Look for the line that has "gas-phase dissociative electron" in the material below; please repeat it and every line after it, exactly, up to and including the line that has "isolated neutral Au–Bi", and nothing else.

--------

Calculated properties

NH2/NH-terminated β-Si3N4(0001) (6.0 NH2 nm⁻², 6.0 NH nm⁻²), reaction N-MoF5* + NH3 → N-MoF4(NH2)* + HF (co-reactant's ligand exchange; following N-H* + MoF6 → N-MoF5* + HF; the grafted Mo is bonded to one N of the surface; one surface proton has also moved), 1.50 nm² surface cell by transition-state theory on HSE06-D3(BJ)//r2SCAN+rVV10 (remark: r2SCAN+rVV10 missed its lab check on barriers; the products lie above the transition state; the saddle may be that of another motion) => log10 of the rate of crossing the barrier in s⁻¹ (from the gas at 1 Torr, per free site, 100 °C) -2.9, log10 of the rate of crossing the barrier in s⁻¹ (from the gas at 1 Torr, per free site, 200 °C) -2.2, log10 of the rate of crossing the barrier in s⁻¹ (from the gas at 1 Torr, per free site, 300 °C) -1.7, log10 of the rate of crossing the barrier in s⁻¹ (from the gas at 1 Torr, per free site, 400 °C) -1.3, log10 of the rate constant of crossing the barrier in s⁻¹ (from the adsorbed state, 100 °C) 1.6, log10 of the rate constant of crossing the barrier in s⁻¹ (from the adsorbed state, 200 °C) 3.5
anion-doped polar o-HfO2 with 6.25% of the anion sites occupied by N and 3.12% of the O sites vacant as charge compensation, variable-cell relaxation to zero stress, Hf32O58N4 supercell by LDA (remark: not checked against measurements) => calculated band gap (counting any defect levels) 3.4 eV
amorphous TiO2 with 4.1 OH per nm², reaction O-H* + Ru(PhEt)(Et-chd) → O-Ru(PhEt)(Et-chd·H)* (Ru(PhEt)(Et-chd) = (1-ethyl-1,4-cyclohexadiene)(ethylbenzene)ruthenium), 1.46 nm² cell by optB88-vdW//r2SCAN+rVV10 (remark: r2SCAN+rVV10 missed its lab check on barriers; a higher saddle may lie on the way; a lower path may exist; one patch of a glass that a learned potential made; the saddle covers only part of the step) => transition-state energy (relative to the separated reactants) -0.96 eV
conversion of [MgCl(OH)(H2O)4] (OC-6, S = 0) into [MgCl(OH)(H2O)3] (TBPY-5, S = 0) under aqueous conditions, balancing H2O in the liquid state by ωB97M-V/SMD//B3LYP-D4 with no outer waters (remark: not checked against measurements) => standard Gibbs energy change at 25 °C 4.3 kJ/mol
short-circuited RuAl(110)/wurtzite AlN(0001)/RuAl(110) capacitor, 8-cation-layer film, RuAl (CsCl structure) strained to the film lattice, abrupt monodomain model, polarization pointing from the first layer to the last by r2SCAN+rVV10 (remark: not checked against measurements; the electrode is strained by up to 6.2%; an electrode reconstructed) => mean cation Bader charge in cation plane 1 2.39 e, mean cation Bader charge in cation plane 2 2.40 e, mean cation Bader charge in cation plane 3 2.40 e, mean cation Bader charge in cation plane 4 2.40 e, mean cation Bader charge in cation plane 5 2.40 e, mean cation Bader charge in cation plane 6 2.40 e
Sb in place of one W atom 3.1 Å below the Si-terminated tetragonal WSi2(112) surface by r2SCAN+rVV10 on rescaled rev-vdW-DF2 geometries (remark: the same calculation in rev-vdW-DF2 missed its lab check on pure metals; metastable, as a structure with a displaced host atom lies over 1 eV lower) => substitution energy (Sb taken from gaseous SbH3 minus 3/2 H2, W returned to solid W) 3.30 eV, segregation energy (from the like site 5.1 Å deep, negative if this site is favored) -1.05 eV
CHNH(ads) on Mo(111) by rev-vdW-DF2 => shortest bond from adsorbate C to surface Mo 2.17 Å, shortest bond from adsorbate H to surface Mo 2.17 Å, shortest bond from adsorbate N to surface Mo 2.25 Å, C-H bond length within the adsorbate 1.14 Å, C-N bond length within the adsorbate 1.46 Å, N-H bond length within the adsorbate 1.03 Å
an antiparallel bilayer of CdI2-type CaCl2 on InSe in AbbA CbA stacking, sites lettered from the bottom, anions in capitals, strained to a common lattice by optB86b-vdW (remark: not checked against measurements) => valence band maximum relative to the vacuum above -5.981 eV, conduction band minimum relative to the vacuum above -4.449 eV
amorphous-phase InGaZnO4, O atom (bonded to 3 In and 1 Zn; 2.78 Å from the defect) at an O vacancy holding one H (charge -1; as H on metal; the missing O was bonded to 3 In and 1 Ga; nearest metals Ga at 1.5 Å, Zn at 1.9 Å, Ga at 2.2 Å, Zn at 3.2 Å and Ga at 3.3 Å) by LAK on r2SCAN geometries (remark: such values missed their lab check; a learned potential made the glass; metals trap two of the electrons, and in HSE06 such forms are almost never as stable as charge +1) => quadrupole coupling C_Q of ¹⁷O 1.26 MHz
gaseous Ru(CH3O)(dmpd), dmpd: 2,4-dimethylpentadienyl by ωB97X-D3(BJ) => dipole moment 1.68 D
(-111) facet of monoclinic HfO2 hydroxylated to 2.3 terminal and 2.3 bridging OH sites per nm², band of the C-C stretch of CH bonded to two C (mixed with the bend of CH bonded to two C; the highest in wavenumber of 3 such; 2 modes per cell) at the reacting site after the step OH* + aniline → NHPh* + H2O, cell area 1.3 nm² by PBEsol (remark: the product may have lower forms) => mean length of the stretching bonds 1.398 Å
A-lanthanum(III) oxide, Al_La–H_i, lowest-energy configuration for each charge state by DD-r2SCAN (remark: not checked against measurements) => transition level above valence band (+1/-1) 4.03 eV, pressure coefficient of the transition level's height above the valence band (+1/-1) -1 meV/GPa, pressure coefficient of the transition level's depth below the conduction band (+1/-1) 4 meV/GPa
erbium-doped tetragonal Hf0.5Zr0.5O2 (space group P42/nmc) with Er on 18.8% of its cation sites and compensating vacancies on 4.69% of its O sites, unstressed, disorder represented by a single Hf13Zr13Er6O61 quasirandom cell by r2SCAN+rVV10 (remark: this method missed its lab check; the tetragonal cell is distorted, and is tetragonal only on average; nearer to cubic than to tetragonal) => mean static permittivity (at fixed strain) 28.9, lowest principal static permittivity (at fixed strain) 25.9, middle principal static permittivity (at fixed strain) 26.3, highest principal static permittivity (at fixed strain) 34.4
4H-carborundum (No. 186), Br_C, substitutional site 2b, coordination number 4 with Si ligands, mean bond length at the site 1.88 Å by HSE06 (remark: this charge state isn't settled) => distance from the Br atom to its nearest neighbour, Si (charge +3) 2.33 Å, displacement of the Br atom from the lattice site (charge +3) 0.01 Å, distance from the Br atom to its nearest neighbour, Si (charge +2) 2.32 Å, displacement of the Br atom from the lattice site (charge +2) 0.05 Å, distance from the Br atom to its nearest neighbour, Si (charge 0) 2.31 Å, displacement of the Br atom from the lattice site (charge 0) 0.04 Å
reaction Ru(dmbd)(CO)* → Ru(CO)* + dmbd* on Ru(0001), dmbd: 2,3-dimethylbutadiene by RPBE//rev-vdW-DF2 (remark: no saddle, as the path falls straight to the products) => energy of the proposed path's top above the adsorbed reactant 0.78 eV
adsorbate-free P-terminated Si(001) surface with 2×1 periodicity, neutral Ge atom on Si's site, 2.36 nm² surface cell by r2SCAN+rVV10 => mean length of the Ge atom's bonds to the host (in the second atomic layer) 2.43 Å, mean length of the Ge atom's bonds to the host (in the third atomic layer (between the dimer rows)) 2.44 Å, mean length of the Ge atom's bonds to the host (in the third atomic layer (under a dimer row)) 2.34 Å, mean length of the Ge atom's bonds to the host (in the fourth atomic layer (between the dimer rows)) 2.42 Å, mean length of the Ge atom's bonds to the host (in the fourth atomic layer (under a dimer row)) 2.35 Å, mean length of the Ge atom's bonds to the host (in the sixth atomic layer) 2.39 Å
L12 scandium trialuminide by r²SCAN => lattice constant a 4.0866 Å [experimental value: a = 4.1 Å (Cu3Au type)]
the gas-phase oxidative addition MoCl4 + H2O → MoH(OH)Cl4 by PBE0-D3(BJ)//ωB97X-D3(BJ) (remark: the same calculation in ωB97M-V missed its lab check on activation energies) => activation enthalpy at 298 K (from separated reactants, triplet path) 272.7 kJ/mol
gas-phase reaction Bi(NiPr2)3 → Bi(NHiPr)(NiPr2)2 + propene by PBE0-D3(BJ) => magnitude of the transition state's imaginary frequency 1202 cm-1, C-H distance in the transition state (breaking bond) 1.648 Å, N-C distance in the transition state (breaking bond) 1.554 Å, N-H distance in the transition state (forming bond) 1.163 Å
cubic ZnCu (No. 221), (110) antiphase boundary, displacement vector 1/2[1-11] by r²SCAN (remark: this method missed its lab check) => fault energy 104 mJ/m²
monoclinic MoOBr3 (molybdenum(V) oxybromide) (No. 14) by rev-vdW-DF2 (remark: not checked against measurements; open d shells are described poorly without a U) => harmonic free energy of formation at 200 °C (from solid Mo and O2 gas at 1 bar and Br2 gas at 1 bar) -0.830 eV/atom, harmonic free energy of formation at 300 °C (from solid Mo and O2 gas at 1 bar and Br2 gas at 1 bar) -0.767 eV/atom, harmonic free energy of formation at 400 °C (from solid Mo and O2 gas at 1 bar and Br2 gas at 1 bar) -0.705 eV/atom
GeH2(SiH3)–SiH3 + H2O (aqueous Ge–Si cleavage, SiGe cluster model), extra explicit H2O: 3, medium: pure water, mechanism: direct with no adduct, not the lowest path found by r2SCAN-D4/SMD//B3LYP-D4 (remark: this method missed its lab check; ωB97M-V's barriers for Ge and SiGe are far above those from measured etch rates) => Gibbs energy barrier at 25 °C (largest rise from the reactants or any minimum reached first) 184.7 kJ/mol
parallel bilayer of SnS2 on H-MoTe2 in AbA AbC stacking, anion positions in capital letters, lowest plane first, strained to remove the lattice mismatch by rev-vdW-DF2 (remark: not checked against measurements; rough, as the gap is nearly or fully closed) => electrostatic potential step (vacuum above minus below) -214.8 mV
TiN(100) + 16.8 F/nm² (adsorbed on the bare surface), removal of one surface atom as NF3(g), 0.71 nm² surface cell by rev-vdW-DF2//r2SCAN+rVV10 (remark: not checked against measurements; a rebuilt layer, which a real surface needn't reach; an upper bound; the slab may be too thin) => removal energy (at the easiest site found, with any ligands taken from the surface) 14.55 eV
the reaction cyclo[CH(SiH)CHCHCHCH]* → (Cp)* + SiH* on Si-terminated tetragonal MoSi2(112) by RPBE//rev-vdW-DF2 (remark: not checked against measurements; the surface itself rearranges) => reaction energy (each species adsorbed separately) 0.01 eV
gas-phase dissociative electron attachment e⁻ + PH2(iPr) → PH(iPr)⁻ + H by r2SCAN-D4//ωB97X-D3(BJ) (remark: not checked against measurements) => thermochemical threshold energy at 0 K 2.37 eV
2H-aluminium nitride, Hg_Al, total magnetic moment 1 μB for q = 0 and 0 μB for q = -1 by HISS => mass-weighted displacement ΔQ between the charge states (0/-1) 2.37 amu^½ Å, largest displacement of an atom between the charge states (0/-1) 0.15 Å
bare Pt(111) slab, one impact of a neutral 14.3 eV Xe atom, projectile launched 45° from the normal, aimed to miss one top-layer platinum atom by 1.34 Å and another by 1.03 Å, 0 K substrate, depths taken from the highest host atom, negative above it by r2SCAN molecular dynamics (remark: one trajectory, not a mean) => kinetic energy of the projectile (at 89.4 fs) 8.70 eV, kinetic energy of the projectile (at 97 fs) 6.55 eV, kinetic energy of the projectile (at 131.4 fs) 6.16 eV, kinetic energy of the projectile (at 173.1 fs) 7.16 eV, kinetic energy of the projectile (at 213 fs) 7.19 eV, kinetic energy of the projectile (at 253.1 fs) 7.13 eV
a 3-layer stack of BN in Ab Bc Ab stacking, sites lettered from the bottom, anions in capitals by r2SCAN+rVV10 (remark: not checked against measurements) => valence band maximum relative to the vacuum above (at K) -6.085 eV, share of the valence band maximum on layer 1 from the bottom 50 %, share of the valence band maximum on layer 2 from the bottom 0.00 %, share of the valence band maximum on layer 3 from the bottom 50 %, conduction band minimum relative to the vacuum above (at M) -1.108 eV, share of the conduction band minimum on layer 1 from the bottom 17 %
isolated neutral Au–Bi atom pair, zero of energy at infinitely separated atoms, lowest electronic state obtained by scalar-relativistic PBE0 (remark: not checked against measurements) => interaction energy (1 Å apart) 410.5 eV, interaction energy (1.1 Å apart) 263.8 eV
isolated neutral V–Ba atom pair, zero of energy at infinitely separated atoms, lowest electronic state obtained by scalar-relativistic CCSD(T) (remark: not checked against measurements; less sure, as one determinant describes the pair poorly) => interaction energy (0.9 Å apart) 264.2 eV, interaction energy (1.4 Å apart) 33.18 eV, interaction energy (1.5 Å apart) 22.02 eV, interaction energy (1.6 Å apart) 14.55 eV, interaction energy (2 Å apart) 2.403 eV, interaction energy (2.2 Å apart) 0.790 eV
ZrO2 (polar orthorhombic, No. 29) doped with Sc on 6.25% of cation sites and F on 3.12% of anion sites, zero external stress, one Zr30Sc2O62F2 SQS supercell, one domain, index 1 for the long axis and 3 for the polar axis, pointing along P relative to fluorite by r2SCAN+rVV10 (remark: not checked against measurements) => elastic constant C11 371 GPa, elastic constant C22 380 GPa, elastic constant C33 372 GPa, elastic constant C23 125 GPa, elastic constant C13 107 GPa, elastic constant C12 143 GPa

--------

▸ Your solution
gas-phase dissociative electron attachment e⁻ + PH2(iPr) → PH(iPr)⁻ + H by r2SCAN-D4//ωB97X-D3(BJ) (remark: not checked against measurements) => thermochemical threshold energy at 0 K 2.37 eV
2H-aluminium nitride, Hg_Al, total magnetic moment 1 μB for q = 0 and 0 μB for q = -1 by HISS => mass-weighted displacement ΔQ between the charge states (0/-1) 2.37 amu^½ Å, largest displacement of an atom between the charge states (0/-1) 0.15 Å
bare Pt(111) slab, one impact of a neutral 14.3 eV Xe atom, projectile launched 45° from the normal, aimed to miss one top-layer platinum atom by 1.34 Å and another by 1.03 Å, 0 K substrate, depths taken from the highest host atom, negative above it by r2SCAN molecular dynamics (remark: one trajectory, not a mean) => kinetic energy of the projectile (at 89.4 fs) 8.70 eV, kinetic energy of the projectile (at 97 fs) 6.55 eV, kinetic energy of the projectile (at 131.4 fs) 6.16 eV, kinetic energy of the projectile (at 173.1 fs) 7.16 eV, kinetic energy of the projectile (at 213 fs) 7.19 eV, kinetic energy of the projectile (at 253.1 fs) 7.13 eV
a 3-layer stack of BN in Ab Bc Ab stacking, sites lettered from the bottom, anions in capitals by r2SCAN+rVV10 (remark: not checked against measurements) => valence band maximum relative to the vacuum above (at K) -6.085 eV, share of the valence band maximum on layer 1 from the bottom 50 %, share of the valence band maximum on layer 2 from the bottom 0.00 %, share of the valence band maximum on layer 3 from the bottom 50 %, conduction band minimum relative to the vacuum above (at M) -1.108 eV, share of the conduction band minimum on layer 1 from the bottom 17 %
isolated neutral Au–Bi atom pair, zero of energy at infinitely separated atoms, lowest electronic state obtained by scalar-relativistic PBE0 (remark: not checked against measurements) => interaction energy (1 Å apart) 410.5 eV, interaction energy (1.1 Å apart) 263.8 eV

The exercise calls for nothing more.